# Assignment
Below is a listing. Quote from it, exactly, the lines from the one containing "gas-phase dissociation GaMe(NHMe)" down to the one containing "removal of PF3", both ends included, and nothing else.

Provided data Start Marker

Crystal	Method	Remark	Dissociation energy at 0 K [eV]
gas-phase dissociation AlMeEt → AlMe + C2H5	ωB97M-V//ωB97X-D3(BJ)	not checked against measurements	1.52
CF3 + Br channel of gas-phase CF3Br dissociation	r²SCAN-D4//ωB97X-D3(BJ)	not checked against measurements	2.91
gas-phase dissociation GaMe(NHMe) → Ga(NHMe) + CH3	B2GP-PLYP-D3(BJ)//ωB97X-D3(BJ)	not checked against measurements	1.11
ZrF2 + F channel of gas-phase ZrF3 dissociation	ωB97M-V//ωB97X-D3(BJ)	not checked against measurements; a ground state's spin is unsure	6.94
RuCl2(OH) + Cl channel of gas-phase RuCl3(OH) dissociation	ωB97M-V//ωB97X-D3(BJ)	not checked against measurements; a ground state's spin is unsure	2.48
the gas-phase dissociation MgCl(SH) → MgCl + SH	CCSD(T)//ωB97X-D3(BJ)	not checked against measurements	3.55
gas-phase dissociation TiF(NMe2) → TiF + NMe2	ωB97M-V//ωB97X-D3(BJ)	not checked against measurements; unsure, as CCSD(T) disagrees	3.44
removal of SiH3 from gaseous AsH(SiH3) to leave AsH	PBE0-D3(BJ)//ωB97X-D3(BJ)	not checked against measurements	2.59
gas-phase dissociation Al(allyl)Me2 → Al(allyl)Me + CH3	r²SCAN-D4//ωB97X-D3(BJ)	not checked against measurements	3.02
gas-phase dissociation HfCl4(NMe3) → HfCl4 + NMe3	r²SCAN-D4//ωB97X-D3(BJ)	not checked against measurements	0.99
SiH(NSi2H6) + H channel of gas-phase SiH2(NSi2H6) dissociation	B2GP-PLYP-D3(BJ)//ωB97X-D3(BJ)	not checked against measurements	2.31
the gas-phase dissociation ZnO → Zn + O	ωB97M-V//ωB97X-D3(BJ)	not checked against measurements; spin-contaminated; the neutral has a lower form	1.11
removal of PF3 from gaseous Pt(CO)2(PF3) to leave Pt(CO)2	B2GP-PLYP-D3(BJ)//ωB97X-D3(BJ)	not checked against measurements	1.09
SbO(OH) + O channel of gas-phase SbO2(OH) dissociation	r²SCAN-D4//ωB97X-D3(BJ)	not checked against measurements	2.35
removal of NH2 from gaseous AlCl2(NH2) to leave AlCl2	ωB97M-V//ωB97X-D3(BJ)	not checked against measurements	4.64
TiCl2(NSi2H6) + Cl channel of gas-phase TiCl3(NSi2H6) dissociation	B2GP-PLYP-D3(BJ)//ωB97X-D3(BJ)	not checked against measurements	4.25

Provided data End Marker

# Answer area
gas-phase dissociation GaMe(NHMe) → Ga(NHMe) + CH3	B2GP-PLYP-D3(BJ)//ωB97X-D3(BJ)	not checked against measurements	1.11
ZrF2 + F channel of gas-phase ZrF3 dissociation	ωB97M-V//ωB97X-D3(BJ)	not checked against measurements; a ground state's spin is unsure	6.94
RuCl2(OH) + Cl channel of gas-phase RuCl3(OH) dissociation	ωB97M-V//ωB97X-D3(BJ)	not checked against measurements; a ground state's spin is unsure	2.48
the gas-phase dissociation MgCl(SH) → MgCl + SH	CCSD(T)//ωB97X-D3(BJ)	not checked against measurements	3.55
gas-phase dissociation TiF(NMe2) → TiF + NMe2	ωB97M-V//ωB97X-D3(BJ)	not checked against measurements; unsure, as CCSD(T) disagrees	3.44
removal of SiH3 from gaseous AsH(SiH3) to leave AsH	PBE0-D3(BJ)//ωB97X-D3(BJ)	not checked against measurements	2.59
gas-phase dissociation Al(allyl)Me2 → Al(allyl)Me + CH3	r²SCAN-D4//ωB97X-D3(BJ)	not checked against measurements	3.02
gas-phase dissociation HfCl4(NMe3) → HfCl4 + NMe3	r²SCAN-D4//ωB97X-D3(BJ)	not checked against measurements	0.99
SiH(NSi2H6) + H channel of gas-phase SiH2(NSi2H6) dissociation	B2GP-PLYP-D3(BJ)//ωB97X-D3(BJ)	not checked against measurements	2.31
the gas-phase dissociation ZnO → Zn + O	ωB97M-V//ωB97X-D3(BJ)	not checked against measurements; spin-contaminated; the neutral has a lower form	1.11
removal of PF3 from gaseous Pt(CO)2(PF3) to leave Pt(CO)2	B2GP-PLYP-D3(BJ)//ωB97X-D3(BJ)	not checked against measurements	1.09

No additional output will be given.